▶ **Work to be completed**
The records below need to be printed in full. Keep each one exact.

▶ **Source information**
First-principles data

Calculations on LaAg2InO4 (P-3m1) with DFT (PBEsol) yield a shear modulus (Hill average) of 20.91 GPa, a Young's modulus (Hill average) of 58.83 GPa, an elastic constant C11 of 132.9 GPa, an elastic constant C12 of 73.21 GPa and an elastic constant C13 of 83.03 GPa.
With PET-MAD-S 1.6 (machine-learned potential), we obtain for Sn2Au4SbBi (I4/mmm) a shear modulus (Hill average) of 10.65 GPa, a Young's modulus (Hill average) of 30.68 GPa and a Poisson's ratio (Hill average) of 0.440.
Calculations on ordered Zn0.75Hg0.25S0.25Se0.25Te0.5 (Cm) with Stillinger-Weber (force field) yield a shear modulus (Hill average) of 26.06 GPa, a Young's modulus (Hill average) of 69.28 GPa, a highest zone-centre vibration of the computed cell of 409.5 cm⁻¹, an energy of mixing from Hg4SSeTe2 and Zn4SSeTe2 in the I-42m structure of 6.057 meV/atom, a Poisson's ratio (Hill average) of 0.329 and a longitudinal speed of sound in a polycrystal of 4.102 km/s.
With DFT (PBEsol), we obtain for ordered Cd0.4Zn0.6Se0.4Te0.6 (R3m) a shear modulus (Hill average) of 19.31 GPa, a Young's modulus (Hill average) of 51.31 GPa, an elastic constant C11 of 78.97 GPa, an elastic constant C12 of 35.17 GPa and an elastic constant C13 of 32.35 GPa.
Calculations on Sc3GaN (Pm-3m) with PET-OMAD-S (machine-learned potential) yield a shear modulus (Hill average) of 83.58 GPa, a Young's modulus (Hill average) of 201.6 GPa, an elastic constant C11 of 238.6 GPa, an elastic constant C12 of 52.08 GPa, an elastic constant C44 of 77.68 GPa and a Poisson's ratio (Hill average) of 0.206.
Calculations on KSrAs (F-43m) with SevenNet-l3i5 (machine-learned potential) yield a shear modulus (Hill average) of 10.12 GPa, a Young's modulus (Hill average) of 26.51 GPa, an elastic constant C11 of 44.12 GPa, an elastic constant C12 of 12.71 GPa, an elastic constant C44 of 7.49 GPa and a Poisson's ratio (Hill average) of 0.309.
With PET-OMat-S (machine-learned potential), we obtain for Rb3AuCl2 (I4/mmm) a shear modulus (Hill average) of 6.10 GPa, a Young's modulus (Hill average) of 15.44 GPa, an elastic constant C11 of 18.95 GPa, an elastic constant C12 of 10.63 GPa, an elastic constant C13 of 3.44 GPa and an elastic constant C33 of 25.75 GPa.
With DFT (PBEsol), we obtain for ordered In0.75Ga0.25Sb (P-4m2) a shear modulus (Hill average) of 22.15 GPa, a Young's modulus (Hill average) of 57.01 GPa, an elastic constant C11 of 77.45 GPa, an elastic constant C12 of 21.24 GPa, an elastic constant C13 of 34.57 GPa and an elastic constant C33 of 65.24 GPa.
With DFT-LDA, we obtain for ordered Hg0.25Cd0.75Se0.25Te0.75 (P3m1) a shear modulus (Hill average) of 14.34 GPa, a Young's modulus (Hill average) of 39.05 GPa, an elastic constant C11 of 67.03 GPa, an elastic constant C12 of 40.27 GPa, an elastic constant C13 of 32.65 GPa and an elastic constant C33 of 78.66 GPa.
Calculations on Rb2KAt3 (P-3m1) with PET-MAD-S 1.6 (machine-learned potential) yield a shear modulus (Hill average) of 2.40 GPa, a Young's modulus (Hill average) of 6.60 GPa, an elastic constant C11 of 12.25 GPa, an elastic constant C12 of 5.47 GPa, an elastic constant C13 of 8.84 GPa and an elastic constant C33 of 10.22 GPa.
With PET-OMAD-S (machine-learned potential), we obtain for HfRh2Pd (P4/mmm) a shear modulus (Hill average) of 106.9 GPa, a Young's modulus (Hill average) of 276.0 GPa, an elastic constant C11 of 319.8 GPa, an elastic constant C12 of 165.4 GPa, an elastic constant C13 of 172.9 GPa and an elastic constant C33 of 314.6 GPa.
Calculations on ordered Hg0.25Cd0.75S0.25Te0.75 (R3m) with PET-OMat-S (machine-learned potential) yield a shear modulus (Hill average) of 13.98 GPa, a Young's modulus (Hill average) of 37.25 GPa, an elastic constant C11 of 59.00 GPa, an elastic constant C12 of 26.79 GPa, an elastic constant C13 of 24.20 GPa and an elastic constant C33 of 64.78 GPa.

▶ **Solution to the problem**
First-principles data

Calculations on LaAg2InO4 (P-3m1) with DFT (PBEsol) yield a shear modulus (Hill average) of 20.91 GPa, a Young's modulus (Hill average) of 58.83 GPa, an elastic constant C11 of 132.9 GPa, an elastic constant C12 of 73.21 GPa and an elastic constant C13 of 83.03 GPa.
With PET-MAD-S 1.6 (machine-learned potential), we obtain for Sn2Au4SbBi (I4/mmm) a shear modulus (Hill average) of 10.65 GPa, a Young's modulus (Hill average) of 30.68 GPa and a Poisson's ratio (Hill average) of 0.440.
Calculations on ordered Zn0.75Hg0.25S0.25Se0.25Te0.5 (Cm) with Stillinger-Weber (force field) yield a shear modulus (Hill average) of 26.06 GPa, a Young's modulus (Hill average) of 69.28 GPa, a highest zone-centre vibration of the computed cell of 409.5 cm⁻¹, an energy of mixing from Hg4SSeTe2 and Zn4SSeTe2 in the I-42m structure of 6.057 meV/atom, a Poisson's ratio (Hill average) of 0.329 and a longitudinal speed of sound in a polycrystal of 4.102 km/s.
With DFT (PBEsol), we obtain for ordered Cd0.4Zn0.6Se0.4Te0.6 (R3m) a shear modulus (Hill average) of 19.31 GPa, a Young's modulus (Hill average) of 51.31 GPa, an elastic constant C11 of 78.97 GPa, an elastic constant C12 of 35.17 GPa and an elastic constant C13 of 32.35 GPa.
Calculations on Sc3GaN (Pm-3m) with PET-OMAD-S (machine-learned potential) yield a shear modulus (Hill average) of 83.58 GPa, a Young's modulus (Hill average) of 201.6 GPa, an elastic constant C11 of 238.6 GPa, an elastic constant C12 of 52.08 GPa, an elastic constant C44 of 77.68 GPa and a Poisson's ratio (Hill average) of 0.206.
Calculations on KSrAs (F-43m) with SevenNet-l3i5 (machine-learned potential) yield a shear modulus (Hill average) of 10.12 GPa, a Young's modulus (Hill average) of 26.51 GPa, an elastic constant C11 of 44.12 GPa, an elastic constant C12 of 12.71 GPa, an elastic constant C44 of 7.49 GPa and a Poisson's ratio (Hill average) of 0.309.
With PET-OMat-S (machine-learned potential), we obtain for Rb3AuCl2 (I4/mmm) a shear modulus (Hill average) of 6.10 GPa, a Young's modulus (Hill average) of 15.44 GPa, an elastic constant C11 of 18.95 GPa, an elastic constant C12 of 10.63 GPa, an elastic constant C13 of 3.44 GPa and an elastic constant C33 of 25.75 GPa.
With DFT (PBEsol), we obtain for ordered In0.75Ga0.25Sb (P-4m2) a shear modulus (Hill average) of 22.15 GPa, a Young's modulus (Hill average) of 57.01 GPa, an elastic constant C11 of 77.45 GPa, an elastic constant C12 of 21.24 GPa, an elastic constant C13 of 34.57 GPa and an elastic constant C33 of 65.24 GPa.
With DFT-LDA, we obtain for ordered Hg0.25Cd0.75Se0.25Te0.75 (P3m1) a shear modulus (Hill average) of 14.34 GPa, a Young's modulus (Hill average) of 39.05 GPa, an elastic constant C11 of 67.03 GPa, an elastic constant C12 of 40.27 GPa, an elastic constant C13 of 32.65 GPa and an elastic constant C33 of 78.66 GPa.
Calculations on Rb2KAt3 (P-3m1) with PET-MAD-S 1.6 (machine-learned potential) yield a shear modulus (Hill average) of 2.40 GPa, a Young's modulus (Hill average) of 6.60 GPa, an elastic constant C11 of 12.25 GPa, an elastic constant C12 of 5.47 GPa, an elastic constant C13 of 8.84 GPa and an elastic constant C33 of 10.22 GPa.
With PET-OMAD-S (machine-learned potential), we obtain for HfRh2Pd (P4/mmm) a shear modulus (Hill average) of 106.9 GPa, a Young's modulus (Hill average) of 276.0 GPa, an elastic constant C11 of 319.8 GPa, an elastic constant C12 of 165.4 GPa, an elastic constant C13 of 172.9 GPa and an elastic constant C33 of 314.6 GPa.
Calculations on ordered Hg0.25Cd0.75S0.25Te0.75 (R3m) with PET-OMat-S (machine-learned potential) yield a shear modulus (Hill average) of 13.98 GPa, a Young's modulus (Hill average) of 37.25 GPa, an elastic constant C11 of 59.00 GPa, an elastic constant C12 of 26.79 GPa, an elastic constant C13 of 24.20 GPa and an elastic constant C33 of 64.78 GPa.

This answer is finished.